▶ **Task to carry out**: For the listing below, give the number of lines that contain the word "found" and no other text.

▶ **Data segment**:
────
DFT results

Within DFT (LDA), a sheet of ordered WSe1.5Te0.5 in Pmn2_1 (N = 2 layers) (remark: doubtful) is found to have an ionization potential of 4.69 eV.
Within DFT (PBE), a neutral S-on-Se antisite in a sheet of Ga2SeS (48-atom cell) is found to have an electron affinity of 3.73 eV.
────
▶ **Response area**: 2